For the entries below, print exactly the lines between the line holding "Si 6.597 7.742 11.952" and the line holding "O 8.416 4.718 21.733", inclusive, and nothing else.

Stored items
Segment Open
O 4.427 7.378 11.776
Si 1.49 5.113 12.123
O 10.431 5.535 12.107
O 1.442 3.45 12.288
Si 1.767 9.828 12.352
O 1.36 0.919 12.501
O 8.159 3.173 12.489
O 8.883 8.041 12.536
O 6.018 9.227 12.467
O 3.387 9.721 12.475
Pm 6.681 6.932 13.147
O 2.002 5.789 13.493
O 1.014 9.098 13.584
Pm 7.91 10.215 13.55
Pm 6.757 3.427 14.033
O 5.46 5.271 13.952
Pm 0.012 6.893 13.979
O 8.308 5.641 14.383
O 9.745 0.591 14.719
Sr 0.711 2.646 14.676
O 6.764 1.28 14.796
O 6.962 8.348 14.963
Sr 3.619 6.041 15.244
O 9.569 8.171 15.627
Hf 0.384 9.786 15.585
O 10.326 4.802 15.754
Si 8.76 5.103 15.822
O 2.415 4.099 15.942
O 1.719 0.838 15.98
O 1.817 7.991 15.975
O 7.829 3.777 16.223
Hf 7.835 8.261 16.698
Pm 7.172 1.127 16.939
O 8.216 6.114 17.044
O 8.863 10.017 17.094
O 0.237 2.719 17.535
Hf 1.42 4.5 17.492
O 5.544 6.186 17.466
O 6.227 9.603 17.494
O 5.704 2.919 17.566
O 0.32 6.311 17.715
Hf 6.717 4.641 17.844
O 0.809 9.767 17.798
Hf 1.764 1.234 17.897
Hf 1.707 7.813 17.904
O 2.796 5.968 18.152
O 3.619 0.709 18.457
O 2.663 3.066 18.528
O 3.499 8.347 18.702
O 8.536 8.08 18.831
O 8.53 1.19 19.007
Hf 4.987 9.731 19.03
Hf 9.619 9.869 19.022
Hf 4.495 2.57 19.129
O 8.324 4.467 19.089
Hf 4.479 6.505 19.121
Hf 9.637 2.816 19.236
Hf 9.533 6.333 19.172
O 0.531 1.078 19.622
O 0.383 4.534 19.631
O 5.451 4.559 19.566
O 5.78 1.043 19.668
O 0.444 7.996 19.655
O 5.789 7.963 19.708
O 4.52 2.781 21.28
O 9.769 2.776 21.272
O 4.52 6.281 21.279
O 9.768 6.28 21.272
O 4.521 9.783 21.28
O 9.77 9.781 21.276
O 1.8 2.783 21.468
O 7.049 2.783 21.474
O 1.799 6.281 21.472
O 7.049 6.284 21.479
O 1.8 9.78 21.471
O 7.05 9.786 21.474
Hf 0.685 1.03 21.753
Hf 5.934 1.034 21.763
Hf 0.687 4.529 21.754
Hf 5.937 4.533 21.764
Hf 0.687 8.031 21.756
Hf 5.938 8.035 21.762
Hf 3.271 2.781 22.863
Hf 8.525 2.781 22.861
Hf 3.273 6.28 22.864
Hf 8.527 6.281 22.864
Hf 3.273 9.78 22.863
Hf 8.524 9.783 22.863
O 4.57 1.031 23.24
O 9.822 1.032 23.232
O 4.571 4.532 23.239
O 9.823 4.529 23.229
O 4.571 8.03 23.236
O 9.823 8.026 23.232
O 2.128 1.033 23.279
O 7.379 1.034 23.288
O 2.128 4.53 23.285
O 7.381 4.532 23.29
O 2.128 8.032 23.286
O 7.381 8.037 23.29

A slab (Hf24O107Pm6Si24Sr2), relaxed in r2SCAN:
163
Lattice="10.5 0 0 0 10.5 0 0 0 30" pbc="T T F"
O 8.882 0.385 5.296
O 0.942 1.291 5.389
O 3.593 0.827 5.523
O 0.524 9.231 5.518
O 6.196 0.616 5.608
O 0.556 6.672 5.75
Si 10.387 0.167 5.876
O 2.601 3.229 6.031
Si 7.65 1.052 6.142
Si 2.325 1.642 6.132
O 7.774 2.646 6.089
O 9.667 4.363 6.247
O 2.803 8.039 6.255
O 5.389 7.23 6.438
Si 1.197 8.036 6.371
Si 4.857 0.524 6.506
O 7.023 5.058 6.512
O 4.294 5.002 6.843
Si 0.125 5.529 6.817
Si 8.195 3.984 6.868
Si 5.708 5.776 7.099
Si 4.173 8.086 7.115
Si 2.924 4.26 7.246
O 4.696 9.592 7.208
O 10.269 0.291 7.486
O 1.544 5.079 7.477
O 7.701 0.554 7.694
O 2.305 1.253 7.735
O 4.858 1.587 7.764
O 9.619 6.216 7.91
O 0.794 8.129 7.968
O 8.791 8.791 8.39
Si 8.999 10.402 8.396
O 8.339 3.732 8.465
Si 3.509 1.893 8.642
O 3.883 7.493 8.609
Si 9.894 7.629 8.647
O 3.242 3.494 8.651
O 5.988 5.991 8.687
Si 5.028 6.819 9.662
O 8.894 0.43 9.97
O 10.409 3.238 9.963
Si 8.841 3.776 9.985
O 3.622 1.286 10.088
O 10.096 7.336 10.177
O 5.917 7.886 10.46
O 0.967 0.692 10.594
Sr 1.937 6.585 10.642
O 8.735 5.195 10.727
O 4.332 5.775 10.71
O 7.877 2.731 10.786
Si 0.67 2.232 11.008
Si 8.521 1.32 11.306
Si 9.388 6.527 11.437
O 1.743 8.709 11.423
O 2.064 2.854 11.534
Si 3.367 1.756 11.642
O 8.194 7.498 11.904
Si 1.426 10.178 11.856
Si 6.597 7.742 11.952
O 9.925 1.982 12.088
O 4.704 2.293 12.215
Si 4.448 5.934 12.428
O 0.106 6.279 12.395
O 2.733 0.5 12.455
O 7.801 0.786 12.612
O 6.012 6.361 12.61
O 3.305 6.983 12.65
O 6.229 9.021 12.784
O 0.318 10.108 13.041
O 4.242 4.634 13.373
Pm 6.254 2.753 13.704
Pm 1.463 7.695 13.901
Hf 9.642 0.979 14.127
Hf 6.712 9.785 14.533
O 1.973 5.554 14.687
O 5.839 0.958 14.939
O 8.419 2.403 14.907
Si 3.479 5.016 14.869
O 8.623 10.03 15.014
O 2.942 9.029 15.183
O 4.475 6.17 15.45
O 0.532 1.202 15.475
O 3.37 3.613 15.701
O 6.224 3.836 15.695
O 9.391 5.711 15.747
O 6.178 8.287 15.672
O 0.28 8 15.822
Sr 0.677 3.886 16.229
Pm 7.058 5.928 16.179
Pm 2.761 0.741 16.251
Hf 4.204 8.149 16.387
Si 10.174 6.763 16.682
Hf 7.411 2.509 16.799
Pm 9.938 9.84 17.039
O 4.337 10.024 17.244
O 0.843 6.015 17.558
O 9.031 7.542 17.62
O 8.706 1.272 17.666
O 8.086 4.157 17.651
Pm 4.405 3.756 17.805
O 3.397 7.054 17.83
O 1.558 10.178 17.826
O 5.775 1.837 17.894
O 5.797 5.607 17.927
O 2.23 2.798 18.048
O 5.827 8.559 18.677
Hf 5.311 0.005 19.005
Hf 4.969 6.86 19.184
O 9.334 9.736 19.202
O 9.982 3.068 19.422
Hf 1.692 6.357 19.465
Hf 8.583 4.553 19.615
O 3.723 5.128 19.638
Hf 8.937 1.18 19.746
O 9.986 6.007 19.709
Hf 9.102 7.795 19.73
O 3.49 0.836 19.775
Hf 1.831 9.856 19.794
Hf 1.439 2.78 19.875
O 0.705 8.135 19.918
O 7.063 0.154 20.048
O 7.394 6.443 20.047
O 3.302 8.235 19.981
O 7.491 2.9 20.148
O 0.578 0.918 20.247
O 1.427 4.656 20.388
O 4.969 2.992 21.235
O 5.019 9.958 21.226
O 5.036 6.532 21.257
Hf 3.95 4.733 21.738
O 8.416 4.718 21.733
O 8.433 8.296 21.655
O 8.506 1.169 21.765
O 2.55 2.821 21.759
O 2.599 6.524 21.849
O 2.554 9.972 21.848
Hf 4.056 1.246 21.854
Hf 3.995 8.253 21.913
Hf 6.933 2.987 22.101
Hf 6.933 6.49 22.1
Hf 6.933 9.988 22.104
O 6.043 1.238 22.726
O 6.045 4.738 22.719
O 6.043 8.238 22.727
O 0.018 2.978 22.757
O 0.018 6.483 22.76
O 0.017 9.982 22.769
Hf 9.455 1.236 23.473
Hf 9.457 4.736 23.46
Hf 9.455 8.236 23.469
O 3.095 1.234 23.646
O 3.097 4.738 23.645
Hf 1.769 2.983 23.694
Hf 1.77 6.484 23.695
O 3.099 8.236 23.657
Hf 1.77 9.982 23.699
O 8.241 2.986 23.82
O 8.239 6.48 23.816
O 8.238 9.982 23.826
O 0.73 1.236 24.542
O 0.73 4.731 24.533
O 0.729 8.23 24.541

A slab (Hf24O107Pm6Si24Sr2), relaxed in r2SCAN:
163
Lattice="10.5 0 0 0 10.5 0 0 0 29" pbc="T T F"
O 8.595 2.858 5.038
O 0.786 3.398 5.214
O 10.207 0.818 5.302
O 5.875 2.416 5.359
O 2.65 5.409 5.376
O 3.262 2.797 5.513
Si 10.053 2.413 5.64
O 3.583 8.041 5.586
O 1.741 9.798 5.578
O 4.184 0.282 5.798
Si 7.246 3.088 5.939
Si 2.167 3.931 5.917
Si 4.482 1.883 6.043
O 9.866 8.601 5.996
Si 0.245 10.005 6.112
O 7.181 4.684 6.222
O 5.073 6.066 6.15
Si 3.532 6.531 6.19
O 7.477 7.368 6.188
Si 3.209 9.513 6.174
Si 6.567 6.095 6.725
Si 8.673 8.107 7.02
O 7.49 2.323 7.348
O 10.048 2.59 7.25
O 4.572 2.184 7.633
O 2.063 4.099 7.552
O 2.935 6.519 7.711
O 0.291 10.341 7.703
O 3.147 9.309 7.776
O 8.343 9.506 7.815
Si 8.811 2.454 8.27
O 6.499 6.269 8.346
O 8.938 7.068 8.289
Si 2.335 5.307 8.623
Si 9.527 10.202 8.712
Si 4.493 2.97 9.088
O 8.975 1.137 9.175
Si 3.982 9.185 9.166
O 8.629 3.663 9.308
O 3.613 4.407 9.291
Si 7.746 6.757 9.387
O 5.165 10.34 9.361
O 5.959 3.57 9.548
O 4.531 7.753 9.477
O 1.184 5.773 9.594
O 10.047 9.389 9.974
O 3.949 1.976 10.239
Si 7.373 3.899 10.292
O 7.482 5.534 10.49
O 7.939 7.956 10.479
O 3.11 9.847 10.457
Si 4.391 0.451 10.695
Pm 4.736 5.97 10.771
Si 1.132 6.261 11.2
Si 9.342 8.553 11.156
O 2.607 6.854 11.447
O 10.307 7.261 11.44
O 7.458 3.227 11.726
O 0.662 4.984 12.028
O 4.864 0.201 12.17
O 4.234 4.276 12.225
O 10.435 1.393 12.339
O 5.552 7.283 12.326
O 9.132 9.469 12.458
Pm 3.436 8.755 12.798
Sr 1.665 2.939 12.866
Si 9.469 0.461 13.169
O 7.897 1.109 13.34
Si 7.37 2.656 13.287
Pm 9.441 5.505 13.523
Si 4.717 4.034 13.725
O 5.804 2.776 13.759
O 1.555 8.087 13.793
Si 5.914 6.96 13.853
O 8.313 3.588 14.178
O 5.5 5.395 14.307
O 7.477 7.044 14.268
O 3.153 10.497 14.371
O 4.817 7.88 14.639
O 10.051 0.304 14.703
O 3.456 3.822 14.702
O 0.336 4.338 14.657
Sr 5.627 0.079 15.037
O 10.028 7.039 15.16
Si 1.1 7.518 15.216
Hf 1.621 0.248 15.48
O 1.367 2.192 15.493
O 2.089 6.309 15.74
Hf 1.769 4.129 16.008
Pm 9.362 2.383 16.127
O 7.12 1.663 16.239
O 1.217 8.805 16.235
Hf 8.238 7.427 16.274
Pm 4.339 6.223 16.419
O 6.61 8.6 16.567
O 7.908 5.766 17.153
O 2.2 0.343 17.449
O 3.196 4.549 17.429
O 0.329 3.868 17.458
O 9.415 8.382 17.556
O 4.871 0.381 17.717
O 9.987 0.649 17.72
Hf 6.283 1.885 17.99
O 5.662 3.858 17.993
O 4.19 7.673 18.091
Hf 0.76 9.506 18.14
Hf 6.048 8.952 18.496
O 8.027 2.638 18.724
O 0.989 7.549 18.781
O 7.208 0.102 18.885
Hf 3.45 0.628 19.235
Pm 7.313 4.917 19.224
O 7.364 7.538 19.152
O 2.423 2.63 19.308
Hf 3.979 4.069 19.281
Hf 8.975 0.922 19.409
Hf 0.86 4 19.355
Hf 9.381 7.546 19.399
Hf 2.846 7.49 19.582
O 2.224 9.523 19.619
O 2.331 5.465 19.696
O 4.913 2.193 19.827
O 9.896 5.629 19.849
O 5.108 5.655 19.935
O 9.949 9.483 19.894
O 10.288 2.399 20
O 4.768 9.462 19.963
O 3.597 0.589 21.565
O 8.848 0.595 21.559
O 3.593 4.092 21.563
O 8.842 4.094 21.56
O 3.596 7.592 21.566
O 8.845 7.586 21.563
O 0.873 0.587 21.761
O 6.125 0.589 21.752
O 0.871 4.089 21.765
O 6.12 4.089 21.753
O 0.873 7.583 21.764
O 6.122 7.589 21.754
Hf 5.007 2.338 22.044
Hf 10.258 2.338 22.047
Hf 5.006 5.839 22.043
Hf 5.006 9.339 22.047
Hf 10.26 9.336 22.046
Hf 10.256 5.836 22.053
Hf 7.594 0.589 23.142
Hf 7.591 4.088 23.144
Hf 7.591 7.587 23.145
Hf 2.344 0.586 23.15
Hf 2.345 4.086 23.151
Hf 2.344 7.585 23.153
O 3.637 2.338 23.517
O 8.885 2.341 23.515
O 3.64 5.839 23.519
O 8.886 5.838 23.524
O 3.638 9.341 23.522
O 8.886 9.341 23.513
O 1.196 2.337 23.577
O 6.444 2.338 23.57
O 1.197 5.836 23.583
O 6.444 5.839 23.568
O 1.195 9.335 23.576
O 6.445 9.339 23.571

A slab (Hf24O107Pm6Si24Sr2), relaxed in r2SCAN:
163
Segment Closed
Result of the task:
Si 6.597 7.742 11.952
O 9.925 1.982 12.088
O 4.704 2.293 12.215
Si 4.448 5.934 12.428
O 0.106 6.279 12.395
O 2.733 0.5 12.455
O 7.801 0.786 12.612
O 6.012 6.361 12.61
O 3.305 6.983 12.65
O 6.229 9.021 12.784
O 0.318 10.108 13.041
O 4.242 4.634 13.373
Pm 6.254 2.753 13.704
Pm 1.463 7.695 13.901
Hf 9.642 0.979 14.127
Hf 6.712 9.785 14.533
O 1.973 5.554 14.687
O 5.839 0.958 14.939
O 8.419 2.403 14.907
Si 3.479 5.016 14.869
O 8.623 10.03 15.014
O 2.942 9.029 15.183
O 4.475 6.17 15.45
O 0.532 1.202 15.475
O 3.37 3.613 15.701
O 6.224 3.836 15.695
O 9.391 5.711 15.747
O 6.178 8.287 15.672
O 0.28 8 15.822
Sr 0.677 3.886 16.229
Pm 7.058 5.928 16.179
Pm 2.761 0.741 16.251
Hf 4.204 8.149 16.387
Si 10.174 6.763 16.682
Hf 7.411 2.509 16.799
Pm 9.938 9.84 17.039
O 4.337 10.024 17.244
O 0.843 6.015 17.558
O 9.031 7.542 17.62
O 8.706 1.272 17.666
O 8.086 4.157 17.651
Pm 4.405 3.756 17.805
O 3.397 7.054 17.83
O 1.558 10.178 17.826
O 5.775 1.837 17.894
O 5.797 5.607 17.927
O 2.23 2.798 18.048
O 5.827 8.559 18.677
Hf 5.311 0.005 19.005
Hf 4.969 6.86 19.184
O 9.334 9.736 19.202
O 9.982 3.068 19.422
Hf 1.692 6.357 19.465
Hf 8.583 4.553 19.615
O 3.723 5.128 19.638
Hf 8.937 1.18 19.746
O 9.986 6.007 19.709
Hf 9.102 7.795 19.73
O 3.49 0.836 19.775
Hf 1.831 9.856 19.794
Hf 1.439 2.78 19.875
O 0.705 8.135 19.918
O 7.063 0.154 20.048
O 7.394 6.443 20.047
O 3.302 8.235 19.981
O 7.491 2.9 20.148
O 0.578 0.918 20.247
O 1.427 4.656 20.388
O 4.969 2.992 21.235
O 5.019 9.958 21.226
O 5.036 6.532 21.257
Hf 3.95 4.733 21.738
O 8.416 4.718 21.733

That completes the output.